Exercise goal: Would you print the records below without changing anything?

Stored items
Simulation summary

Task: estimate the r²SCAN result for orthorhombic Be1 Ce1 H5 [Imm2].
Answer: resistivity times mean free path along worst axis 138 ×10⁻¹⁶ Ω m² and spin polarisation of current -8 %

Q: What does r²SCAN give for BaSrSnGe [Amm2]?
A: The calculated band gap with spin-orbit coupling is 0.00 eV.

Q: What does r2SCAN+U give for monoclinic Cr1 O8 S2 Sn1 [C2/m]?
A: The field gradient Vzz (S) is -2.46 ×10²¹ V/m², the field gradient's asymmetry (S) is 0.54, the quadrupole coupling size (S) is 4.13 MHz and the highest NQR line (S) is 2.16 MHz.

Q: What does r²SCAN give for VCo4Al5 [P4/mmm]?
A: The formation energy is -0.48 eV/atom.

Q: What does r²SCAN give for tetragonal Ag3 Mg1 Sr2 Zn4 [P-4m2]?
A: The field gradient Vzz (Sr) is 2.22 ×10²¹ V/m², the field gradient's asymmetry (Sr) is 0.45, the quadrupole coupling size (Sr) is 16.4 MHz, the highest NQR line (Sr) is 2.68 MHz, the field gradient Vzz (Mg) is -0.60 ×10²¹ V/m² and the field gradient's asymmetry (Mg) is 0.00.

Task: estimate the r²SCAN result for tetragonal Mg1 Nb2 Pd9 [P4/mmm].
Answer: permittivity at 633 nm (ε1) 5.7 and permittivity at 633 nm (ε2) 42

Q: What does r2SCAN+rVV10 give for monoclinic Br8 Ca1 Pb2 Sn1 [P2/m]?
A: The mean Bader basin volume (Ca) is 14.0 Å³, the mean Bader basin volume (Pb) is 25.3 Å³, the mean Bader basin volume (Sn) is 23.6 Å³ and the mean Bader basin volume (Br) is 40.4 Å³.

Q: What does r²SCAN give for tetragonal Cu1 Fe1 Pd2 [I4/mmm] (remark: metallic, and in good metals electrons carry most of the heat)?
A: The bulk over shear modulus is 2.65, the longitudinal sound speed is 5.15 km/s, the transverse sound speed is 2.58 km/s, the mean sound speed is 2.89 km/s, the Debye temperature is 361 K and the minimum lattice thermal conductivity is 1.0 W/(m K).

Task: estimate the r²SCAN result for Sr8Pd2Au [C2/m].
Answer: formation energy -0.39 eV/atom

Q: What does r2SCAN+U give for Ag3UCl2F6 [C2/m]?
A: The net magnetic moment is 0.08 μB/atom.

Q: What does r2SCAN+rVV10 give for C11H6F5NO2 [P-1]?
A: The energy above hull is 263 meV/atom, the cohesive energy is 5.18 eV/atom and the density is 1.83 g/cm³.

Task: estimate the r2SCAN+U result for tetragonal Ce1 Na1 O4 Ti1 [P4/nmm].
Answer: site moments (Ce) 0.93 μB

Result of the task:
Simulation summary

Task: estimate the r²SCAN result for orthorhombic Be1 Ce1 H5 [Imm2].
Answer: resistivity times mean free path along worst axis 138 ×10⁻¹⁶ Ω m² and spin polarisation of current -8 %

Q: What does r²SCAN give for BaSrSnGe [Amm2]?
A: The calculated band gap with spin-orbit coupling is 0.00 eV.

Q: What does r2SCAN+U give for monoclinic Cr1 O8 S2 Sn1 [C2/m]?
A: The field gradient Vzz (S) is -2.46 ×10²¹ V/m², the field gradient's asymmetry (S) is 0.54, the quadrupole coupling size (S) is 4.13 MHz and the highest NQR line (S) is 2.16 MHz.

Q: What does r²SCAN give for VCo4Al5 [P4/mmm]?
A: The formation energy is -0.48 eV/atom.

Q: What does r²SCAN give for tetragonal Ag3 Mg1 Sr2 Zn4 [P-4m2]?
A: The field gradient Vzz (Sr) is 2.22 ×10²¹ V/m², the field gradient's asymmetry (Sr) is 0.45, the quadrupole coupling size (Sr) is 16.4 MHz, the highest NQR line (Sr) is 2.68 MHz, the field gradient Vzz (Mg) is -0.60 ×10²¹ V/m² and the field gradient's asymmetry (Mg) is 0.00.

Task: estimate the r²SCAN result for tetragonal Mg1 Nb2 Pd9 [P4/mmm].
Answer: permittivity at 633 nm (ε1) 5.7 and permittivity at 633 nm (ε2) 42

Q: What does r2SCAN+rVV10 give for monoclinic Br8 Ca1 Pb2 Sn1 [P2/m]?
A: The mean Bader basin volume (Ca) is 14.0 Å³, the mean Bader basin volume (Pb) is 25.3 Å³, the mean Bader basin volume (Sn) is 23.6 Å³ and the mean Bader basin volume (Br) is 40.4 Å³.

Q: What does r²SCAN give for tetragonal Cu1 Fe1 Pd2 [I4/mmm] (remark: metallic, and in good metals electrons carry most of the heat)?
A: The bulk over shear modulus is 2.65, the longitudinal sound speed is 5.15 km/s, the transverse sound speed is 2.58 km/s, the mean sound speed is 2.89 km/s, the Debye temperature is 361 K and the minimum lattice thermal conductivity is 1.0 W/(m K).

Task: estimate the r²SCAN result for Sr8Pd2Au [C2/m].
Answer: formation energy -0.39 eV/atom

Q: What does r2SCAN+U give for Ag3UCl2F6 [C2/m]?
A: The net magnetic moment is 0.08 μB/atom.

Q: What does r2SCAN+rVV10 give for C11H6F5NO2 [P-1]?
A: The energy above hull is 263 meV/atom, the cohesive energy is 5.18 eV/atom and the density is 1.83 g/cm³.

Task: estimate the r2SCAN+U result for tetragonal Ce1 Na1 O4 Ti1 [P4/nmm].
Answer: site moments (Ce) 0.93 μB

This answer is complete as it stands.